--- Task to complete ---
Among the records that follow, find the line with "principal ⁶⁹Ga HFCC (middle in magnitude): 2185" and the line with "magnitude: 40.5 MHz". Set down those lines and all lines between them exactly, without adding anything.

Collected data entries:
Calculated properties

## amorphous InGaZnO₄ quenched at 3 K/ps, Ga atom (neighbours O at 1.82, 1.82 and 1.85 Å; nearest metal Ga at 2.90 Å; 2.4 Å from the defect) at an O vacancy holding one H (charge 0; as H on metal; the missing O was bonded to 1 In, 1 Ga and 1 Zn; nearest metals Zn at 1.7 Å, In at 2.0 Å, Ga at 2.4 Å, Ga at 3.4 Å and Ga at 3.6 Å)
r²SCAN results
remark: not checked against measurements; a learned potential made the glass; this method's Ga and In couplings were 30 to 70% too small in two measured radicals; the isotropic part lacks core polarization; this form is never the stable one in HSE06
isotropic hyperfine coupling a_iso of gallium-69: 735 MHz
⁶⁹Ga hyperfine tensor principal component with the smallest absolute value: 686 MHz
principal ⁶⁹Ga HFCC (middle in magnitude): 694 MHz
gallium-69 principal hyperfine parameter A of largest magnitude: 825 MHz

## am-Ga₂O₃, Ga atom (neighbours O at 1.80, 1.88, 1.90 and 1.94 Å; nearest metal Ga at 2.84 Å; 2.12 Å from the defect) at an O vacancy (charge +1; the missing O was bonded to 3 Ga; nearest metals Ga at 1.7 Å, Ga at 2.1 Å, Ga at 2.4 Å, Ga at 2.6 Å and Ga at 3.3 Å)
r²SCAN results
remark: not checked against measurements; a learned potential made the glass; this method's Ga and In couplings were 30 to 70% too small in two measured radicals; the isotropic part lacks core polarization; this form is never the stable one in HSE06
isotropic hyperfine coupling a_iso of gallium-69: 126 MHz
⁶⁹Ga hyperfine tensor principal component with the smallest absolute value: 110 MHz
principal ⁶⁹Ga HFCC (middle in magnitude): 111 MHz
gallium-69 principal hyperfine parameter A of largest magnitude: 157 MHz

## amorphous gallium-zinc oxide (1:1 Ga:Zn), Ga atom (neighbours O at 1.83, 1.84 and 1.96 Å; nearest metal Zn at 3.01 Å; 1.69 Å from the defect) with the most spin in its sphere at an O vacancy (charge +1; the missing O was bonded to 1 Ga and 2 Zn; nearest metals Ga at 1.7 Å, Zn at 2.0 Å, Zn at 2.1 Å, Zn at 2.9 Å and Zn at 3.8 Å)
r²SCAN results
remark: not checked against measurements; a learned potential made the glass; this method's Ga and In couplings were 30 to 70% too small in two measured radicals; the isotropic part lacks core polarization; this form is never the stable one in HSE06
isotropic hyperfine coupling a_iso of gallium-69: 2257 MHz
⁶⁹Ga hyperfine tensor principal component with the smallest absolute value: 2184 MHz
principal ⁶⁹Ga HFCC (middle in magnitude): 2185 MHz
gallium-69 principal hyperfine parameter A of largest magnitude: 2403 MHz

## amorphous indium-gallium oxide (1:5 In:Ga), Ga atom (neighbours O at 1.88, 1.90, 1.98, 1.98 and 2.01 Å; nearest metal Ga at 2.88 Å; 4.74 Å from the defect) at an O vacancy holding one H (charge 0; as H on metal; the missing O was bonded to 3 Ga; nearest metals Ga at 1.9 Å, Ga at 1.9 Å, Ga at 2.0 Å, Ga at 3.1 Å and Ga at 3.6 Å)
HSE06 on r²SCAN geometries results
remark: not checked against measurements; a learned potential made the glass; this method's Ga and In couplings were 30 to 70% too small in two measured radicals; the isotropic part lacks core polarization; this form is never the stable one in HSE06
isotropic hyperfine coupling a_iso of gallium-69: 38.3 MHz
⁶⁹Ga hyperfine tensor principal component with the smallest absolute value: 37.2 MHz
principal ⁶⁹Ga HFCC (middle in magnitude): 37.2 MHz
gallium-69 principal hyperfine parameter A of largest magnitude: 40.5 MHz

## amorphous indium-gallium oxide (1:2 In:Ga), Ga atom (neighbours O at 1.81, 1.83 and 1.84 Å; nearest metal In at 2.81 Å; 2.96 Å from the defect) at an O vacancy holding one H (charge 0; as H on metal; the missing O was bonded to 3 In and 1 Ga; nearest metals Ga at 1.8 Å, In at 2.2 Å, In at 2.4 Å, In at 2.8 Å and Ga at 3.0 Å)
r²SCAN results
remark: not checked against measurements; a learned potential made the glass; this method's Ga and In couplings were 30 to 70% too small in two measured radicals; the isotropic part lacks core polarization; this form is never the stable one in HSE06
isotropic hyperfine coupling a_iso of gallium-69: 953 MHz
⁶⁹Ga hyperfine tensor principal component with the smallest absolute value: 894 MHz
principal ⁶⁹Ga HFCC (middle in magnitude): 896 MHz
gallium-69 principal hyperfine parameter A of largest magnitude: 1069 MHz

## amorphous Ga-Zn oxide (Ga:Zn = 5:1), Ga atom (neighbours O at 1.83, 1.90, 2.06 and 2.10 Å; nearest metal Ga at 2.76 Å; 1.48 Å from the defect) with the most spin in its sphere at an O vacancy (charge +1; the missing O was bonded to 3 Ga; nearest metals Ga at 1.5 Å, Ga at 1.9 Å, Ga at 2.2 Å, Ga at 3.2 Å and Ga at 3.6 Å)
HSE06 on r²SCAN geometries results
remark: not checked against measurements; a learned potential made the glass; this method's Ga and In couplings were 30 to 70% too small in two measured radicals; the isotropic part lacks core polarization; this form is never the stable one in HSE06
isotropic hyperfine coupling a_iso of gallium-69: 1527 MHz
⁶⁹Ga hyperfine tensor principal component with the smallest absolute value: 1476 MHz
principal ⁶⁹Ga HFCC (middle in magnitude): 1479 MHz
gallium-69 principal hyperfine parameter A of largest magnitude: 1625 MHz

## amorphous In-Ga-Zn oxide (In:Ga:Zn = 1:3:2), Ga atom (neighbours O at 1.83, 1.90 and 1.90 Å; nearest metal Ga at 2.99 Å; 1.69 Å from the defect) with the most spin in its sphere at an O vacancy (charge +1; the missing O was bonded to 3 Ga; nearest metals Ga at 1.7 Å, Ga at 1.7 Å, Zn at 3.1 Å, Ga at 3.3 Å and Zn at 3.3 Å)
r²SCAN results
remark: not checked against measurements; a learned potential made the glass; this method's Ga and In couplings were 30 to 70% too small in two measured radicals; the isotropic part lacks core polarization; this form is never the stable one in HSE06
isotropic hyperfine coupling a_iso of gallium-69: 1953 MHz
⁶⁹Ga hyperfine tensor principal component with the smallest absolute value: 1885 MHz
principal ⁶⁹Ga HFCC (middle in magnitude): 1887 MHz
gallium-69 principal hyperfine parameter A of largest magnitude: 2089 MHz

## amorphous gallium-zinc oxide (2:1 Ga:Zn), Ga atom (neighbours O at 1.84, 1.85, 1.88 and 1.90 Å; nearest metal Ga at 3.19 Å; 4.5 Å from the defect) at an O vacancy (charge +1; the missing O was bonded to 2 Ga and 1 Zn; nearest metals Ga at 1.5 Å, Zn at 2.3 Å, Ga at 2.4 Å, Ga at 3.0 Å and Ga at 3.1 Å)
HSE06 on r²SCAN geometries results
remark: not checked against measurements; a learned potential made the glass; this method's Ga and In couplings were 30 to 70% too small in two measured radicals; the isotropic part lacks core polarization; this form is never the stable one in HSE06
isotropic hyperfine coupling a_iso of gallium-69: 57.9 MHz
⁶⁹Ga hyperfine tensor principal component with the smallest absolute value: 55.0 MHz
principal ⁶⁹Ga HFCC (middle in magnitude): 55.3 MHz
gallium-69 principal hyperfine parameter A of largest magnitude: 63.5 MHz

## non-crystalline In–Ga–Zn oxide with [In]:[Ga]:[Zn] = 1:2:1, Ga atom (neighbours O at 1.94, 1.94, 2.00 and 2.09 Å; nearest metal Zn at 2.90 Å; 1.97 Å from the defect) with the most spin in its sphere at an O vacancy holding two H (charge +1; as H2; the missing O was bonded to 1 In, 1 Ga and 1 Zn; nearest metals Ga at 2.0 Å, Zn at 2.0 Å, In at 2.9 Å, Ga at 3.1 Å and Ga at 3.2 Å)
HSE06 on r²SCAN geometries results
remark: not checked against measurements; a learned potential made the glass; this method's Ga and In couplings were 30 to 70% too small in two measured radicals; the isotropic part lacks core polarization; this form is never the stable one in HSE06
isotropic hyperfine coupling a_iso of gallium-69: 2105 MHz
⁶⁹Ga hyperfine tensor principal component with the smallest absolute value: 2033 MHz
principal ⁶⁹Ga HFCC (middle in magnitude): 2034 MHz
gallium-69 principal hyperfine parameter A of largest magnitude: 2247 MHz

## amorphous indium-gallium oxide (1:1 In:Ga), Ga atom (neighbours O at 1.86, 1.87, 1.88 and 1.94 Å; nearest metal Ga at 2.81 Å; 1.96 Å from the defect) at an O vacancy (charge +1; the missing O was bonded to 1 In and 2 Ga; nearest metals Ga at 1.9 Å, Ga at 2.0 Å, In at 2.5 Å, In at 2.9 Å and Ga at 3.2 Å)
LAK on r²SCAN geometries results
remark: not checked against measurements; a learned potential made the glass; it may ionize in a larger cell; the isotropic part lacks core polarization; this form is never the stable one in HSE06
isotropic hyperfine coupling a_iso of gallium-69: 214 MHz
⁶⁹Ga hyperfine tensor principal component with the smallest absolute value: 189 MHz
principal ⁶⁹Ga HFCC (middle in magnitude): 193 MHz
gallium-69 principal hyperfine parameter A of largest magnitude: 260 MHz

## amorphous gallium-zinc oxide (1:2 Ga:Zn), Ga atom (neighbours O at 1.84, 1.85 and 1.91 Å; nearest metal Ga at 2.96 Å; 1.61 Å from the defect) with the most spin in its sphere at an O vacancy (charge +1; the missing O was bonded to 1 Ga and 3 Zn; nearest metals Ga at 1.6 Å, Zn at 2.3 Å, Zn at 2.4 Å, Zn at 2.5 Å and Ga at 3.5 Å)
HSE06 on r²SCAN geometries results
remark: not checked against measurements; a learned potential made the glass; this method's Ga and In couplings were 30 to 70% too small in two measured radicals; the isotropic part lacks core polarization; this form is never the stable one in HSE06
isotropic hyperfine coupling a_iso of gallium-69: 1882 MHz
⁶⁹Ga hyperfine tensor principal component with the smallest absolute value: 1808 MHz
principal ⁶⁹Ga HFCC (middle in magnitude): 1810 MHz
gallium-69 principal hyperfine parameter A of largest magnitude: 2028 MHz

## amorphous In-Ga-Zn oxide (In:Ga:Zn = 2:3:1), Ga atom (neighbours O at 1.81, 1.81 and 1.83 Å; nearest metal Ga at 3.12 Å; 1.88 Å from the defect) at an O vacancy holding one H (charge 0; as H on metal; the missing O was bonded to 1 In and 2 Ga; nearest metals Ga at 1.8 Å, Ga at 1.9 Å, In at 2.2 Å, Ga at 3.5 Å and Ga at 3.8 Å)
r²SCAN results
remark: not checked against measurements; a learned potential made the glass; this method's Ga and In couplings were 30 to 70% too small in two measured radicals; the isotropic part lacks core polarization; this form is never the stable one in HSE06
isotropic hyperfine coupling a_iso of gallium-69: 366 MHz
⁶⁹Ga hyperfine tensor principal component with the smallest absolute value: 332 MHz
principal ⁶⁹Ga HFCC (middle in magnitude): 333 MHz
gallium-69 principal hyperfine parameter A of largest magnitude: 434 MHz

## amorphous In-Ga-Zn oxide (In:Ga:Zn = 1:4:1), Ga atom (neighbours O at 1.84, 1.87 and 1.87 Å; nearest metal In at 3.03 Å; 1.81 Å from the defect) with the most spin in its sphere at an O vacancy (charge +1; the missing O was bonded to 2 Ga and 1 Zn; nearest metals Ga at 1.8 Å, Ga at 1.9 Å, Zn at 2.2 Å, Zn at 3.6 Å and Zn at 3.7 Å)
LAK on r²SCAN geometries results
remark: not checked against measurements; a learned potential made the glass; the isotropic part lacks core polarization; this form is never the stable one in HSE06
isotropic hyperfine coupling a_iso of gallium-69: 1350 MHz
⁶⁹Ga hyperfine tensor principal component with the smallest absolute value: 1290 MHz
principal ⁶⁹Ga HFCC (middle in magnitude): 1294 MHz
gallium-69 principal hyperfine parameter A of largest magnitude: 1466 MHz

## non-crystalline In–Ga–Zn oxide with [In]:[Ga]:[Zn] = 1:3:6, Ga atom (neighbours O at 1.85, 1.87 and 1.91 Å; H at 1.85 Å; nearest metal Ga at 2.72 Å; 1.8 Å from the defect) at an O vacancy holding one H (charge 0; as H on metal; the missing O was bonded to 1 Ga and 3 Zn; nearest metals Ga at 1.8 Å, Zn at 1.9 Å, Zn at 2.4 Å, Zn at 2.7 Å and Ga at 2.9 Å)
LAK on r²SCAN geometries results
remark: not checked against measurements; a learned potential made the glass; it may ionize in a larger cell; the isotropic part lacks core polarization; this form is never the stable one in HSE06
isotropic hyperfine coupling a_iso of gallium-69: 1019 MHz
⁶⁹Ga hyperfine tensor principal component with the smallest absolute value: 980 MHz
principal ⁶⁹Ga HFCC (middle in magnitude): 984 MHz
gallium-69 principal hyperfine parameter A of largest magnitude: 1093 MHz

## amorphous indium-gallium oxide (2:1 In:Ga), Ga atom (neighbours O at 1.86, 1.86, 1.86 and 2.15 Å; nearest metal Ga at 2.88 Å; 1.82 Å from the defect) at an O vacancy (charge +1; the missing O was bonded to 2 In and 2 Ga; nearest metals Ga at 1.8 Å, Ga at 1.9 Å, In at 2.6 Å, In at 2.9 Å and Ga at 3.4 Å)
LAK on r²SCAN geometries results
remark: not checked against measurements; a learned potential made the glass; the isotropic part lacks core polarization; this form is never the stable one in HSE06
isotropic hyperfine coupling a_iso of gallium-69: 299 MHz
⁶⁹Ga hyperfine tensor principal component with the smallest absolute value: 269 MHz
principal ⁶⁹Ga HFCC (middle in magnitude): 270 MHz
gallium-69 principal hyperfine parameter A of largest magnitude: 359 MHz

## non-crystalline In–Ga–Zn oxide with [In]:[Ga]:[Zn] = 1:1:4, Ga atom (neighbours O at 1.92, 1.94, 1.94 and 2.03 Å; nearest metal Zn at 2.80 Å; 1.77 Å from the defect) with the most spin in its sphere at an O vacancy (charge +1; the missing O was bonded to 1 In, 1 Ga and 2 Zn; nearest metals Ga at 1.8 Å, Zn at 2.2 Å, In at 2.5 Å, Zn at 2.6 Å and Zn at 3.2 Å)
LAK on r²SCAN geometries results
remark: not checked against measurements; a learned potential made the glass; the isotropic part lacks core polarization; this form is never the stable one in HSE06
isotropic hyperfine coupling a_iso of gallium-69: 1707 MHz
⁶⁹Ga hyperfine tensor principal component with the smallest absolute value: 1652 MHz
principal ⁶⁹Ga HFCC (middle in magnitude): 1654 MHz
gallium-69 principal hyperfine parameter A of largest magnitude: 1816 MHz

--- Solution for this task ---
principal ⁶⁹Ga HFCC (middle in magnitude): 2185 MHz
gallium-69 principal hyperfine parameter A of largest magnitude: 2403 MHz

## amorphous indium-gallium oxide (1:5 In:Ga), Ga atom (neighbours O at 1.88, 1.90, 1.98, 1.98 and 2.01 Å; nearest metal Ga at 2.88 Å; 4.74 Å from the defect) at an O vacancy holding one H (charge 0; as H on metal; the missing O was bonded to 3 Ga; nearest metals Ga at 1.9 Å, Ga at 1.9 Å, Ga at 2.0 Å, Ga at 3.1 Å and Ga at 3.6 Å)
HSE06 on r²SCAN geometries results
remark: not checked against measurements; a learned potential made the glass; this method's Ga and In couplings were 30 to 70% too small in two measured radicals; the isotropic part lacks core polarization; this form is never the stable one in HSE06
isotropic hyperfine coupling a_iso of gallium-69: 38.3 MHz
⁶⁹Ga hyperfine tensor principal component with the smallest absolute value: 37.2 MHz
principal ⁶⁹Ga HFCC (middle in magnitude): 37.2 MHz
gallium-69 principal hyperfine parameter A of largest magnitude: 40.5 MHz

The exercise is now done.